= Action item =
Using the listing below, set down each line from the line containing "Ta -4.287 1.746 26.626" through the line containing "Ni -6.415 -2.398 17.177", both ends included, exactly and with nothing added.

= Data for this exercise =
Ni -4.199 1.786 21.513
Ni -4.856 -4.152 22.209
Ni -8.855 -2.147 22.246
Ni -2.706 -0.195 22.236
Ni -6.718 1.831 22.259
Ta -3.348 -6.211 22.798
Ta -7.351 -4.202 22.791
Ta -1.29 -2.232 22.823
Ta -5.265 -0.218 22.774
Ni -5.858 -6.197 23.527
Ni -9.866 -4.182 23.52
Ni -3.776 -2.209 23.465
Ni -7.757 -0.192 23.538
Ni -2.321 -4.243 24.073
Ni -6.323 -2.232 24.073
Ni -0.271 -0.222 24.073
Ni -4.273 1.789 24.073
Ta -4.823 -4.228 24.745
Ta -8.825 -2.217 24.745
Ta -2.774 -0.206 24.745
Ta -6.776 1.804 24.745
Ni -3.352 -6.275 25.319
Ni -7.354 -4.264 25.319
Ni -1.303 -2.254 25.319
Ni -5.304 -0.243 25.319
Ni -5.838 -6.222 26.094
Ni -9.84 -4.211 26.094
Ni -3.789 -2.201 26.094
Ni -7.791 -0.19 26.094
Ta -2.335 -4.285 26.626
Ta -6.337 -2.275 26.626
Ta -0.286 -0.264 26.626
Ta -4.287 1.746 26.626
Ni -4.81 -4.217 27.434
Ni -8.812 -2.207 27.434
Ni -2.76 -0.196 27.434
Ni -6.762 1.815 27.434
Ni -3.379 -6.343 27.857
Ni -7.381 -4.332 27.857
Ni -1.329 -2.322 27.857
Ni -5.331 -0.311 27.857
Ta -5.85 -6.261 28.518
Ta -9.852 -4.251 28.518
Ta -3.8 -2.24 28.518
Ta -7.802 -0.23 28.518
Ni -2.378 -4.392 28.964
Ni -6.38 -2.381 28.964
Ni -0.328 -0.371 28.964
Ni -4.33 1.64 28.964

The strained slab of I4/mmm TaNi2(112) alone (48 Ni and 24 Ta atoms), relaxed in r2SCAN+rVV10:
72
Lattice="-8.0037 4.0212 0 -4.0993 -8.0423 0 0 0 24" pbc="T T F"
Ni -5.833 -6.094 6.822
Ni -9.835 -4.083 6.822
Ni -3.783 -2.072 6.822
Ni -7.785 -0.062 6.822
Ta -2.363 -4.236 7.235
Ta -6.365 -2.225 7.235
Ta -0.313 -0.215 7.235
Ta -4.315 1.796 7.235
Ni -4.819 -4.123 7.927
Ni -8.821 -2.113 7.927
Ni -2.77 -0.102 7.927
Ni -6.772 1.908 7.927
Ni -3.397 -6.265 8.338
Ni -7.399 -4.255 8.338
Ni -1.347 -2.244 8.338
Ni -5.349 -0.233 8.338
Ta -5.873 -6.202 9.151
Ta -9.875 -4.192 9.151
Ta -3.824 -2.181 9.151
Ta -7.826 -0.171 9.151
Ni -2.375 -4.272 9.65
Ni -6.376 -2.261 9.65
Ni -0.325 -0.251 9.65
Ni -4.327 1.76 9.65
Ni -4.849 -4.198 10.47
Ni -8.851 -2.187 10.47
Ni -2.799 -0.177 10.47
Ni -6.801 1.834 10.47
Ta -3.379 -6.252 11.017
Ta -7.38 -4.242 11.017
Ta -1.329 -2.231 11.017
Ta -5.331 -0.221 11.017
Ni -5.873 -6.221 11.736
Ni -9.875 -4.21 11.736
Ni -3.823 -2.199 11.736
Ni -7.825 -0.189 11.736
Ni -2.356 -4.259 12.286
Ni -6.358 -2.249 12.286
Ni -0.306 -0.238 12.286
Ni -4.308 1.772 12.286
Ta -4.859 -4.244 12.959
Ta -8.861 -2.233 12.959
Ta -2.809 -0.223 12.959
Ta -6.811 1.788 12.959
Ni -3.388 -6.292 13.532
Ni -7.389 -4.281 13.532
Ni -1.338 -2.27 13.532
Ni -5.34 -0.26 13.532
Ni -5.874 -6.238 14.307
Ni -9.876 -4.228 14.307
Ni -3.824 -2.217 14.307
Ni -7.826 -0.207 14.307
Ta -2.37 -4.302 14.839
Ta -6.372 -2.291 14.839
Ta -0.321 -0.281 14.839
Ta -4.323 1.73 14.839
Ni -4.845 -4.234 15.647
Ni -8.847 -2.223 15.647
Ni -2.795 -0.213 15.647
Ni -6.797 1.798 15.647
Ni -3.414 -6.36 16.07
Ni -7.416 -4.349 16.07
Ni -1.364 -2.338 16.07
Ni -5.366 -0.328 16.07
Ta -5.885 -6.278 16.731
Ta -9.887 -4.267 16.731
Ta -3.835 -2.257 16.731
Ta -7.837 -0.246 16.731
Ni -2.413 -4.409 17.177
Ni -6.415 -2.398 17.177
Ni -0.363 -0.388 17.177
Ni -4.365 1.623 17.177

The interface (93 Ni, 30 S and 24 Ta atoms), relaxed in r2SCAN+rVV10:
147
Lattice="-8.0037 4.0212 0 -4.0993 -8.0423 0 0 0 35.84" pbc="T T F"
S -11.088 -2.97 6.97
S -7.066 -2.97 6.97
S -3.045 -2.97 6.97
S -7.028 1.051 6.97
S -3.006 1.051 6.97
Ni -9.087 -3.802 7.103
Ni -5.066 -3.802 7.103
Ni -9.048 0.219 7.103
Ni -5.027 0.219 7.103
Ni -1.005 0.219 7.103
Ni -7.023 -4.97 7.963
Ni -3.001 -4.97 7.963
Ni -6.984 -0.949 7.963
Ni -2.962 -0.949 7.963
Ni -6.945 3.072 7.963
S -9.02 -4.945 8.993
S -4.999 -4.945 8.993
S -8.981 -0.923 8.993
S -4.96 -0.923 8.993
S -0.939 -0.924 8.993
Ni -3.978 -6.933 9.06
Ni -7.96 -2.912 9.06
Ni -3.939 -2.912 9.06
Ni -7.921 1.109 9.06
Ni -3.9 1.109 9.06
Ni -9.048 -3.977 10.992
Ni -5.027 -3.977 10.992
S -11.036 -2.979 11.038
S -7.015 -2.98 11.038
S -2.994 -2.979 11.038
Ni -9.009 0.044 10.992
Ni -4.988 0.044 10.992
Ni -0.967 0.044 10.992
S -6.976 1.042 11.038
S -2.955 1.042 11.038
Ni -7.027 -5.009 12.017
Ni -3.005 -5.009 12.017
Ni -6.987 -0.988 12.017
Ni -2.966 -0.988 12.017
Ni -6.949 3.034 12.017
Ni -4.061 -7.007 13.046
S -9.055 -5.012 12.993
S -5.028 -5.004 12.988
Ni -8.059 -2.991 13.046
Ni -4.024 -2.964 13.025
S -9.003 -0.966 13.004
S -4.992 -0.958 13.015
S -0.967 -0.977 13.01
Ni -3.974 1.037 13.047
Ni -7.984 1.055 13.039
Ni -5.114 -4.021 14.947
Ni -9.123 -4.096 15.019
S -11.086 -3.061 15.039
S -7.103 -3.062 15.036
S -3.032 -2.973 14.99
Ni -1.033 -0.006 15.033
Ni -9.063 0.05 14.998
S -3.009 0.991 15.036
Ni -5.045 0.045 15.061
S -7.071 1.019 15.09
Ni -3.016 -5.024 15.953
Ni -7.095 -1.046 16.054
Ni -7.083 -5.131 16.199
Ni -7.031 2.986 16.223
Ni -3.047 -0.865 16.289
Ni -4.083 -3.007 16.932
Ni -4.061 -6.896 17.023
S -9.113 -5.243 17.005
S -5.02 -4.968 16.954
S -9.088 -1.081 16.985
S -5.133 -1.064 16.958
Ni -8.118 -3.042 17.055
S -1.022 -0.934 17.132
Ni -8.138 0.991 17.193
Ni -4.406 0.748 17.965
Ni -10.069 -3.728 18.333
Ni -2.308 -2.303 18.343
Ni -6.064 -6.052 18.506
Ni -6.639 -0.532 18.496
Ni -8.078 -4.954 18.847
Ni -4.66 -1.855 18.943
Ni -9.277 -0.281 18.988
Ni -0.179 -0.008 19.012
Ta -4.106 -4.353 19.297
Ta -6.43 1.905 19.301
Ta -8.135 -2.406 19.509
Ta -2.55 -0.207 19.542
Ni -10.723 -2.208 20.133
Ni -8.774 1.864 20.232
Ni -6.402 -4.192 20.264
Ni -4.966 0.104 20.28
Ni -5.216 -6.326 20.754
Ni -9.363 -4.206 20.797
Ni -3.197 -2.316 20.792
Ni -7.381 -0.184 20.766
Ta -7.772 -6.121 21.296
Ta -5.694 -2.137 21.34
Ta -9.776 -0.265 21.42
Ta -7.729 3.785 21.412
Ni -4.337 -4.272 21.931
Ni -6.205 1.745 21.921
Ni -8.251 -2.252 22.044
Ni -2.251 -0.227 22.039
Ni -6.777 -4.208 22.717
Ni -10.791 -2.258 22.681
Ni -4.708 -0.193 22.716
Ni -8.737 1.766 22.699
Ta -5.307 -6.267 23.289
Ta -9.297 -4.281 23.305
Ta -3.256 -2.263 23.306
Ta -7.238 -0.236 23.294
Ni -5.756 -2.258 23.934
Ni -9.758 -0.248 23.934
Ni -3.706 1.763 23.934
Ni -7.708 3.774 23.934
Ni -4.27 -4.277 24.615
Ni -8.271 -2.267 24.615
Ni -2.22 -0.256 24.615
Ni -6.222 1.755 24.615
Ta -6.79 -4.285 25.206
Ta -10.792 -2.274 25.206
Ta -4.741 -0.264 25.206
Ta -8.743 1.747 25.206
Ni -5.308 -6.297 25.85
Ni -9.31 -4.287 25.85
Ni -3.259 -2.276 25.85
Ni -7.261 -0.266 25.85
Ni -5.775 -2.289 26.495
Ni -9.777 -0.278 26.495
Ni -3.726 1.733 26.495
Ni -7.728 3.743 26.495
Ta -4.287 -4.322 27.177
Ta -8.289 -2.312 27.177
Ta -2.238 -0.301 27.177
Ta -6.239 1.709 27.177
Ni -6.791 -4.318 27.831
Ni -10.793 -2.307 27.831
Ni -4.741 -0.297 27.831
Ni -8.743 1.714 27.831
Ni -5.344 -6.417 28.376
Ni -9.346 -4.406 28.376
Ni -3.295 -2.396 28.376
Ni -7.296 -0.385 28.376
Ta -5.76 -2.302 28.89
Ta -9.761 -0.291 28.89
Ta -3.71 1.719 28.89
Ta -7.712 3.73 28.89

The strained slab of I4/mmm TaNi2(112) alone (48 Ni and 24 Ta atoms), relaxed in r2SCAN+rVV10:
72
Lattice="-8.0037 4.0212 0 -4.0993 -8.0423 0 0 0 24" pbc="T T F"
Ni -4.821 -6.476 6.811
Ni -8.823 -4.465 6.811
Ni -3.692 -1.985 6.812
Ni -7.694 0.026 6.812
Ni -7.366 -6.299 7.294
Ni -11.368 -4.288 7.294
Ni -2.03 -3.914 7.299
Ni -6.032 -1.903 7.299
Ta -4.446 -4.174 7.794
Ta -8.448 -2.163 7.794
Ta -2.029 -0.344 7.795
Ta -6.031 1.667 7.795
Ni -6.915 -4.127 8.382
Ni -10.917 -2.116 8.382
Ni -4.531 -0.272 8.394
Ni -8.533 1.738 8.394
Ni -5.389 -6.216 9.099
Ni -9.391 -4.205 9.1
Ni -3.129 -2.302 9.099
Ni -7.131 -0.291 9.099
Ta -5.73 -2.275 9.674
Ta -9.732 -0.265 9.674
Ta -3.721 1.77 9.672
Ta -7.723 3.78 9.672
Ni -4.21 -4.317 10.316
Ni -8.211 -2.307 10.316
Ni -2.275 -0.237 10.316
Ni -6.276 1.773 10.316
Ni -6.743 -4.322 10.946
Ni -10.745 -2.312 10.946
Ni -4.774 -0.261 10.948
Ni -8.776 1.75 10.948
Ta -5.285 -6.321 11.617
Ta -9.287 -4.31 11.617
Ta -3.252 -2.292 11.617
Ta -7.253 -0.281 11.617
Ni -5.756 -2.306 12.231
Ni -9.758 -0.295 12.231
Ni -3.706 1.716 12.231
Ni -7.708 3.726 12.231
Ni -4.27 -4.325 12.912
Ni -8.272 -2.314 12.912
Ni -2.22 -0.304 12.912
Ni -6.222 1.707 12.912
Ta -6.791 -4.333 13.504
Ta -10.793 -2.322 13.504
Ta -4.741 -0.311 13.504
Ta -8.743 1.699 13.504
Ni -5.309 -6.345 14.147
Ni -9.311 -4.334 14.147
Ni -3.259 -2.324 14.147
Ni -7.261 -0.313 14.147
Ni -5.776 -2.336 14.792
Ni -9.778 -0.326 14.792
Ni -3.726 1.685 14.792
Ni -7.728 3.696 14.792
Ta -4.288 -4.37 15.474
Ta -8.29 -2.359 15.474
Ta -2.238 -0.349 15.474
Ta -6.24 1.662 15.474
Ni -6.792 -4.365 16.128
Ni -10.793 -2.355 16.128
Ni -4.742 -0.344 16.128
Ni -8.744 1.667 16.128
Ni -5.345 -6.464 16.673
Ni -9.347 -4.454 16.673
Ni -3.295 -2.443 16.673
Ni -7.297 -0.433 16.673
Ta -5.76 -2.349 17.187
Ta -9.762 -0.339 17.187
Ta -3.711 1.672 17.187
Ta -7.712 3.683 17.187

= Result below =
Ta -4.287 1.746 26.626
Ni -4.81 -4.217 27.434
Ni -8.812 -2.207 27.434
Ni -2.76 -0.196 27.434
Ni -6.762 1.815 27.434
Ni -3.379 -6.343 27.857
Ni -7.381 -4.332 27.857
Ni -1.329 -2.322 27.857
Ni -5.331 -0.311 27.857
Ta -5.85 -6.261 28.518
Ta -9.852 -4.251 28.518
Ta -3.8 -2.24 28.518
Ta -7.802 -0.23 28.518
Ni -2.378 -4.392 28.964
Ni -6.38 -2.381 28.964
Ni -0.328 -0.371 28.964
Ni -4.33 1.64 28.964

The strained slab of I4/mmm TaNi2(112) alone (48 Ni and 24 Ta atoms), relaxed in r2SCAN+rVV10:
72
Lattice="-8.0037 4.0212 0 -4.0993 -8.0423 0 0 0 24" pbc="T T F"
Ni -5.833 -6.094 6.822
Ni -9.835 -4.083 6.822
Ni -3.783 -2.072 6.822
Ni -7.785 -0.062 6.822
Ta -2.363 -4.236 7.235
Ta -6.365 -2.225 7.235
Ta -0.313 -0.215 7.235
Ta -4.315 1.796 7.235
Ni -4.819 -4.123 7.927
Ni -8.821 -2.113 7.927
Ni -2.77 -0.102 7.927
Ni -6.772 1.908 7.927
Ni -3.397 -6.265 8.338
Ni -7.399 -4.255 8.338
Ni -1.347 -2.244 8.338
Ni -5.349 -0.233 8.338
Ta -5.873 -6.202 9.151
Ta -9.875 -4.192 9.151
Ta -3.824 -2.181 9.151
Ta -7.826 -0.171 9.151
Ni -2.375 -4.272 9.65
Ni -6.376 -2.261 9.65
Ni -0.325 -0.251 9.65
Ni -4.327 1.76 9.65
Ni -4.849 -4.198 10.47
Ni -8.851 -2.187 10.47
Ni -2.799 -0.177 10.47
Ni -6.801 1.834 10.47
Ta -3.379 -6.252 11.017
Ta -7.38 -4.242 11.017
Ta -1.329 -2.231 11.017
Ta -5.331 -0.221 11.017
Ni -5.873 -6.221 11.736
Ni -9.875 -4.21 11.736
Ni -3.823 -2.199 11.736
Ni -7.825 -0.189 11.736
Ni -2.356 -4.259 12.286
Ni -6.358 -2.249 12.286
Ni -0.306 -0.238 12.286
Ni -4.308 1.772 12.286
Ta -4.859 -4.244 12.959
Ta -8.861 -2.233 12.959
Ta -2.809 -0.223 12.959
Ta -6.811 1.788 12.959
Ni -3.388 -6.292 13.532
Ni -7.389 -4.281 13.532
Ni -1.338 -2.27 13.532
Ni -5.34 -0.26 13.532
Ni -5.874 -6.238 14.307
Ni -9.876 -4.228 14.307
Ni -3.824 -2.217 14.307
Ni -7.826 -0.207 14.307
Ta -2.37 -4.302 14.839
Ta -6.372 -2.291 14.839
Ta -0.321 -0.281 14.839
Ta -4.323 1.73 14.839
Ni -4.845 -4.234 15.647
Ni -8.847 -2.223 15.647
Ni -2.795 -0.213 15.647
Ni -6.797 1.798 15.647
Ni -3.414 -6.36 16.07
Ni -7.416 -4.349 16.07
Ni -1.364 -2.338 16.07
Ni -5.366 -0.328 16.07
Ta -5.885 -6.278 16.731
Ta -9.887 -4.267 16.731
Ta -3.835 -2.257 16.731
Ta -7.837 -0.246 16.731
Ni -2.413 -4.409 17.177
Ni -6.415 -2.398 17.177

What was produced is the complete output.